Task prompt >> The whole listing, repeated exactly, is what this task asks for.

Material for this exercise >>
= = = = = = =

orthorhombic TiCuAl₂ (space group Imm2, orthorhombic), uniaxial strain ε = +4.5% along [010] by DFT (PBE) (remark: doubtful) → uniaxial stress (+ tensile, − compressive) 7.465 GPa
CsSnI₂Br perovskite (space group P4/mmm, tetragonal), under uniaxial strain of +2% in the [100] direction, other dimensions fixed by DFT (PBEsol) → uniaxial stress (+ tensile, − compressive) 0.830 GPa
orthorhombic W₂TeO₉ (space group Cmmm, orthorhombic), uniaxial strain ε = -3.6% along [100] by DFT (PBE) → uniaxial stress (+ tensile, − compressive) -13.28 GPa
rhombohedral CdCuO₂ (space group R3m, rhombohedral), uniaxial strain ε = +1% along [0001] by DFT (PBE) (remark: doubtful) → uniaxial stress (+ tensile, − compressive) 0.765 GPa
tetragonal ReWMo₂O₁₂ (space group I4mm, tetragonal), uniaxial strain ε = +2.4% along [001] by DFT (PBEsol) → uniaxial stress (+ tensile, − compressive) 2.273 GPa
trigonal ordered Mg₀.₅Cd₀.₅Te (space group P3m1, trigonal), under uniaxial strain of +3% in the [11-20] direction, other dimensions fixed by DFT-LDA → uniaxial stress (+ tensile, − compressive) 1.739 GPa
orthorhombic Si₂GeO₆ (space group C222, orthorhombic), under uniaxial strain of +2% in the [100] direction, other dimensions fixed by DFT (PBEsol) → uniaxial stress (+ tensile, − compressive) 3.760 GPa
YGa2 (space group P6/mmm), +1.5% uniaxial strain along [0001] by r2SCAN meta-GGA (remark: doubtful: two programs disagree under PBEsol) → uniaxial stress (+ tensile, − compressive) 1.915 GPa
rhombohedral AlCu (space group R-3m, rhombohedral), uniaxial strain ε = +1.5% along [0001] by DFT (PBE) (remark: doubtful) → uniaxial stress (+ tensile, − compressive) 3.095 GPa
orthorhombic NiCu₃Al₄ (space group Pmmm, orthorhombic), under uniaxial strain of +3.6% in the [100] direction, other dimensions fixed by DFT (PBEsol) → uniaxial stress (+ tensile, − compressive) 5.447 GPa
monoclinic ordered Si₀.₅Ge₂.₅N₄ (space group Pm, monoclinic), under uniaxial strain of -1.5% in the [010] direction, other dimensions fixed by DFT (PBEsol) → uniaxial stress (+ tensile, − compressive) -6.716 GPa
copper, uniaxial strain ε = +2.4% along [111] by DFT (PBEsol) (remark: doubtful) → uniaxial stress (+ tensile, − compressive) 5.469 GPa
monoclinic BiSbTe₃ (space group P2/m, monoclinic), uniaxial strain ε = +2% along [010] by PBE+D3 → uniaxial stress (+ tensile, − compressive) 1.019 GPa
orthorhombic Sn₂CSi₅ (space group Cmm2, orthorhombic), uniaxial strain ε = -3% along [100] by WC → uniaxial stress (+ tensile, − compressive) -2.143 GPa
AsTe (space group Fm-3m), +2.4% uniaxial strain along [111] by r2SCAN meta-GGA → uniaxial stress (+ tensile, − compressive) 1.069 GPa
monoclinic ordered Zn₁.₅Cd₀.₅SnO₄ (space group Pm, monoclinic), under uniaxial strain of -3.6% in the [001] direction, other dimensions fixed by DFT (PBEsol) → uniaxial stress (+ tensile, − compressive) -6.649 GPa
orthorhombic ordered W₀.₇₅Mo₀.₂₅O₃ (space group Amm2, orthorhombic), uniaxial strain ε = -3% along [100] by DFT (PBEsol) → uniaxial stress (+ tensile, − compressive) -6.559 GPa
Cu2In2Se3S (space group C2), +1.6% uniaxial strain along [010], other dimensions held by DFT (PBE) (remark: doubtful) → uniaxial stress (+ tensile, − compressive) 1.048 GPa
Pb3CdSeTe3 (space group Pmmm), -1.2% uniaxial strain along [010] by DFT-LDA → uniaxial stress (+ tensile, − compressive) -1.588 GPa
monoclinic RuCuAl₄ (space group P2₁/m, monoclinic), uniaxial strain ε = -3% along [001] by DFT (PBEsol) (remark: doubtful) → uniaxial stress (+ tensile, − compressive) -3.482 GPa
monoclinic AuCuSnBi (space group P2/m, monoclinic), uniaxial strain ε = -0.8% along [010] by DFT (PBE) (remark: doubtful) → uniaxial stress (+ tensile, − compressive) -0.345 GPa
half-Heusler lithium zinc phosphide, uniaxial strain ε = -0.5% along [001] by DFT (PBEsol) (remark: doubtful) → uniaxial stress (+ tensile, − compressive) -0.881 GPa
orthorhombic ordered Ge₀.₂₅Si₀.₇₅O₂ (space group Immm, orthorhombic), uniaxial strain ε = -3% along [010] by DFT (PBEsol) → uniaxial stress (+ tensile, − compressive) -17.90 GPa
monoclinic Sn₄GeSi₇ (space group Cm, monoclinic), uniaxial strain ε = +1% along [010] by GFN1-xTB (tight binding) → uniaxial stress (+ tensile, − compressive) 0.592 GPa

= = = = = = =

Written answer >>
orthorhombic TiCuAl₂ (space group Imm2, orthorhombic), uniaxial strain ε = +4.5% along [010] by DFT (PBE) (remark: doubtful) → uniaxial stress (+ tensile, − compressive) 7.465 GPa
CsSnI₂Br perovskite (space group P4/mmm, tetragonal), under uniaxial strain of +2% in the [100] direction, other dimensions fixed by DFT (PBEsol) → uniaxial stress (+ tensile, − compressive) 0.830 GPa
orthorhombic W₂TeO₉ (space group Cmmm, orthorhombic), uniaxial strain ε = -3.6% along [100] by DFT (PBE) → uniaxial stress (+ tensile, − compressive) -13.28 GPa
rhombohedral CdCuO₂ (space group R3m, rhombohedral), uniaxial strain ε = +1% along [0001] by DFT (PBE) (remark: doubtful) → uniaxial stress (+ tensile, − compressive) 0.765 GPa
tetragonal ReWMo₂O₁₂ (space group I4mm, tetragonal), uniaxial strain ε = +2.4% along [001] by DFT (PBEsol) → uniaxial stress (+ tensile, − compressive) 2.273 GPa
trigonal ordered Mg₀.₅Cd₀.₅Te (space group P3m1, trigonal), under uniaxial strain of +3% in the [11-20] direction, other dimensions fixed by DFT-LDA → uniaxial stress (+ tensile, − compressive) 1.739 GPa
orthorhombic Si₂GeO₆ (space group C222, orthorhombic), under uniaxial strain of +2% in the [100] direction, other dimensions fixed by DFT (PBEsol) → uniaxial stress (+ tensile, − compressive) 3.760 GPa
YGa2 (space group P6/mmm), +1.5% uniaxial strain along [0001] by r2SCAN meta-GGA (remark: doubtful: two programs disagree under PBEsol) → uniaxial stress (+ tensile, − compressive) 1.915 GPa
rhombohedral AlCu (space group R-3m, rhombohedral), uniaxial strain ε = +1.5% along [0001] by DFT (PBE) (remark: doubtful) → uniaxial stress (+ tensile, − compressive) 3.095 GPa
orthorhombic NiCu₃Al₄ (space group Pmmm, orthorhombic), under uniaxial strain of +3.6% in the [100] direction, other dimensions fixed by DFT (PBEsol) → uniaxial stress (+ tensile, − compressive) 5.447 GPa
monoclinic ordered Si₀.₅Ge₂.₅N₄ (space group Pm, monoclinic), under uniaxial strain of -1.5% in the [010] direction, other dimensions fixed by DFT (PBEsol) → uniaxial stress (+ tensile, − compressive) -6.716 GPa
copper, uniaxial strain ε = +2.4% along [111] by DFT (PBEsol) (remark: doubtful) → uniaxial stress (+ tensile, − compressive) 5.469 GPa
monoclinic BiSbTe₃ (space group P2/m, monoclinic), uniaxial strain ε = +2% along [010] by PBE+D3 → uniaxial stress (+ tensile, − compressive) 1.019 GPa
orthorhombic Sn₂CSi₅ (space group Cmm2, orthorhombic), uniaxial strain ε = -3% along [100] by WC → uniaxial stress (+ tensile, − compressive) -2.143 GPa
AsTe (space group Fm-3m), +2.4% uniaxial strain along [111] by r2SCAN meta-GGA → uniaxial stress (+ tensile, − compressive) 1.069 GPa
monoclinic ordered Zn₁.₅Cd₀.₅SnO₄ (space group Pm, monoclinic), under uniaxial strain of -3.6% in the [001] direction, other dimensions fixed by DFT (PBEsol) → uniaxial stress (+ tensile, − compressive) -6.649 GPa
orthorhombic ordered W₀.₇₅Mo₀.₂₅O₃ (space group Amm2, orthorhombic), uniaxial strain ε = -3% along [100] by DFT (PBEsol) → uniaxial stress (+ tensile, − compressive) -6.559 GPa
Cu2In2Se3S (space group C2), +1.6% uniaxial strain along [010], other dimensions held by DFT (PBE) (remark: doubtful) → uniaxial stress (+ tensile, − compressive) 1.048 GPa
Pb3CdSeTe3 (space group Pmmm), -1.2% uniaxial strain along [010] by DFT-LDA → uniaxial stress (+ tensile, − compressive) -1.588 GPa
monoclinic RuCuAl₄ (space group P2₁/m, monoclinic), uniaxial strain ε = -3% along [001] by DFT (PBEsol) (remark: doubtful) → uniaxial stress (+ tensile, − compressive) -3.482 GPa
monoclinic AuCuSnBi (space group P2/m, monoclinic), uniaxial strain ε = -0.8% along [010] by DFT (PBE) (remark: doubtful) → uniaxial stress (+ tensile, − compressive) -0.345 GPa
half-Heusler lithium zinc phosphide, uniaxial strain ε = -0.5% along [001] by DFT (PBEsol) (remark: doubtful) → uniaxial stress (+ tensile, − compressive) -0.881 GPa
orthorhombic ordered Ge₀.₂₅Si₀.₇₅O₂ (space group Immm, orthorhombic), uniaxial strain ε = -3% along [010] by DFT (PBEsol) → uniaxial stress (+ tensile, − compressive) -17.90 GPa
monoclinic Sn₄GeSi₇ (space group Cm, monoclinic), uniaxial strain ε = +1% along [010] by GFN1-xTB (tight binding) → uniaxial stress (+ tensile, − compressive) 0.592 GPa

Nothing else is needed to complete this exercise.